**Work required**: Somewhere below is a line with "Sc6TeSSe & Cm" and, later, a line with "rhombohedral IrKS$_2$ &"; repeat those two lines and all the lines between them, exactly as they are.

--- START ---

Computed values

Crystal & Space group & Theory & Bulk modulus [GPa] \\
\hline
trigonal C$_2$Sb$_2$Ti$_3$V & P3m1 & PET-OMAD-S (machine-learned potential) & 150 \\
cubic FeW$_3$ & Fm-3m & EAM (force field) & 253 \\
orthorhombic Al$_2$InP$_2$Sb & Imm2 & DFT (PBEsol) & 68 \\
orthorhombic GaN$_4$PZn$_2$ & Pmn2$_1$ & DFT (PBEsol) & 193 \\
orthorhombic Co$_2$Ni$_2$TaZr & Imm2 & PET-OMat-S (machine-learned potential) & 190 \\
MgAg2SiSSe3 & Cm & SevenNet-0+D3(BJ) (machine-learned potential) & 49 \\
L12 Ni$_3$Sn & - & DFT (PBEsol) & 189 \\
orthorhombic MgNiSi & Pnma & MACE-MPA-0 (machine-learned potential) & 106 \\
orthorhombic CaO$_3$Pd & Cmcm & r2SCAN meta-GGA & 162 \\
Ca2WO5 & C2 & MACE-MPA-0 (machine-learned potential) & 80 \\
Cd4SeSTe2 & I-4 & r2SCAN meta-GGA & 48 \\
Ca5Bi2O2 & P4/mmm & DFT-LDA & 64 \\
tetragonal Cr$_3$Ti$_2$W & P4/mmm & r2SCAN meta-GGA & 155 \\
monoclinic SSc$_5$Se$_3$Si & Cm & DFT (PBEsol) & 91 \\
Sc6TeSSe & Cm & PET-MAD-S 1.6 (machine-learned potential) & 71 \\
rhombohedral LiNa$_2$Rh$_3$S$_6$ & R-3 & PET-OMat-S (machine-learned potential) & 68 \\
rhombohedral Al$_5$P$_2$Sb$_3$ & R3m & PET-OMat-S+D3(BJ) (machine-learned potential) & 62 \\
Rb2In2As2O & C2/m & DFT (PBEsol) & 28 \\
orthorhombic AuK$_2$O$_2$Rb$_3$Te & Pmm2 & r2SCAN meta-GGA & 23 \\
rhombohedral IrKS$_2$ & R-3m & DFT (PBEsol) & 77 \\
monoclinic InPd$_2$Sb & P2$_1$/c & SevenNet-l3i5 (machine-learned potential) & 96 \\
Ti3Cu2 & I4/mmm & EAM (force field) & 107 \\
trigonal BaInSrZn$_6$ & P3m1 & SevenNet-l3i5 (machine-learned potential) & 37 \\
Sn2TeSe6 & C2/m & rVV10 & 32 \\
tetragonal LaPd$_4$Sn$_6$ & I-42m & DFT (PBEsol) & 94 \\
monoclinic BaBiClSr & Cm & r2SCAN meta-GGA & 22 \\
monoclinic N$_5$Nb$_4$Ta & Cm & MACE-MPA-0 (machine-learned potential) & 406 \\
tetragonal BaO$_6$Sc$_2$Sr$_2$ & I4/mmm & DFT (PBEsol) & 108 \\
monoclinic Na$_2$S$_4$SbSc & P2/m & r2SCAN meta-GGA & 52 \\
TaNbVN3 & P3m1 & DFT (PBEsol) & 346 \\
cubic NiY$_2$Zn & Fm-3m & DFT (PBEsol) & 80 \\
tetragonal Cs$_2$CuI$_6$Mn & I4/mmm & DFT (PBEsol) & 13 \\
{"compound": "TiHfCN", "space_group": "No. 160", "method": "DFT (PBE)", "lattice constant a [Å]": 3.154, "lattice constant c [Å]": 15.40}
{"compound": "Ba3SrNb2O9", "space_group": "No. 164", "system": "Ba-site K (KBa) (12-fold site), 1 out of 6", "method": "DFT (PBEsol)", "lattice constant a [Å]": 5.954, "lattice constant c [Å]": 7.533, "mean distance from the doped site to its 12 nearest neighbours [Å]": 2.968, "change in volume per atom [%]": -0.624}
{"compound": "Mg4OF6", "space_group": "No. 137", "method": "DFT (PBEsol)", "lattice constant a [Å]": 6.808, "lattice constant c [Å]": 4.885, "density [g/cm³]": 3.333, "mean distance to the nearest neighbour [Å]": 2.007, "mean distance from Mg to its 7 nearest neighbours [Å]": 2.105}
{"compound": "Hf3Si3N8", "space_group": "R3", "system": "O substituting for N (next to 3 Si), 1 in 16", "method": "DFT (PBE)", "lattice constant a [Å]": 9.345, "lattice constant c [Å]": 6.708, "mean distance from the doped site to its 3 nearest neighbours [Å]": 1.923, "change in volume per atom [%]": 1.991}
{"compound": "Cd2HgSTe2", "space_group": "No. 156", "system": "Te-site Br (BrTe) (next to 1 Cd and 3 Hg), 1 out of 8", "method": "r2SCAN meta-GGA", "lattice constant a [Å]": 4.487, "lattice constant c [Å]": 11.12, "mean distance from the doped site to its 4 nearest neighbours [Å]": 2.998, "change in volume per atom [%]": 1.130}
{"compound": "W2ReO9", "space_group": "No. 164", "system": "W-site Ta (TaW), doped with 16.7% tantalum", "method": "DFT (PBEsol)", "lattice constant a [Å]": 5.381, "lattice constant c [Å]": 6.592, "mean distance from the doped site to its 6 nearest neighbours [Å]": 1.958, "change in volume per atom [%]": 0.867}
{"compound": "HfTiS2Se2", "space_group": "No. 10", "method": "PBE+D3(BJ)", "lattice constant a [Å]": 5.852, "lattice constant b [Å]": 3.537, "lattice constant c [Å]": 6.138, "density [g/cm³]": 5.862, "mean distance to the nearest neighbour [Å]": 2.498, "β of the conventional cell [°]": 90.79}
{"compound": "ordered TiSi0.5Ge0.5", "space_group": "No. 47", "system": "-1.2% biaxial strain in the (100) plane, indexed on the ordered cell", "method": "DFT (PBE)", "lattice constant a [Å]": 3.707, "lattice constant b [Å]": 3.745, "lattice constant c [Å]": 4.393}
{"compound": "L12 Ni3Fe", "method": "DFT (PBEsol)", "lattice constant a [Å]": 3.487, "density [g/cm³]": 9.080, "mean distance to the nearest neighbour [Å]": 2.466, "shortest distance between two atoms [Å]": 2.466, "experiment": "a = 3.54 Å (L1_2)"}
{"compound": "YGaAlN3", "space_group": "No. 8", "method": "DFT (PBE)", "lattice constant a [Å]": 5.858, "lattice constant b [Å]": 10.26, "lattice constant c [Å]": 5.228}
{"compound": "Al2Se2ClBr", "space_group": "No. 25", "system": "Se-site Sb (SbSe) (site 1 of 2), -1.2% biaxial strain in the (001) plane (indexed on the ordered cell), 12.5% Sb doping", "method": "PBE+D3(BJ)", "lattice constant a [Å]": 3.487, "lattice constant b [Å]": 5.110, "lattice constant c [Å]": 7.635, "mean distance from the doped site to its 4 nearest neighbours [Å]": 2.680, "change in volume per atom [%]": 1.990}
{"compound": "α-Sr", "method": "DFT (PBE)", "lattice constant a [Å]": 6.015, "experiment": "a = 6.085 Å (α, cF4)"}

--- END ---

**Output for this task**:
Sc6TeSSe & Cm & PET-MAD-S 1.6 (machine-learned potential) & 71 \\
rhombohedral LiNa$_2$Rh$_3$S$_6$ & R-3 & PET-OMat-S (machine-learned potential) & 68 \\
rhombohedral Al$_5$P$_2$Sb$_3$ & R3m & PET-OMat-S+D3(BJ) (machine-learned potential) & 62 \\
Rb2In2As2O & C2/m & DFT (PBEsol) & 28 \\
orthorhombic AuK$_2$O$_2$Rb$_3$Te & Pmm2 & r2SCAN meta-GGA & 23 \\
rhombohedral IrKS$_2$ & R-3m & DFT (PBEsol) & 77 \\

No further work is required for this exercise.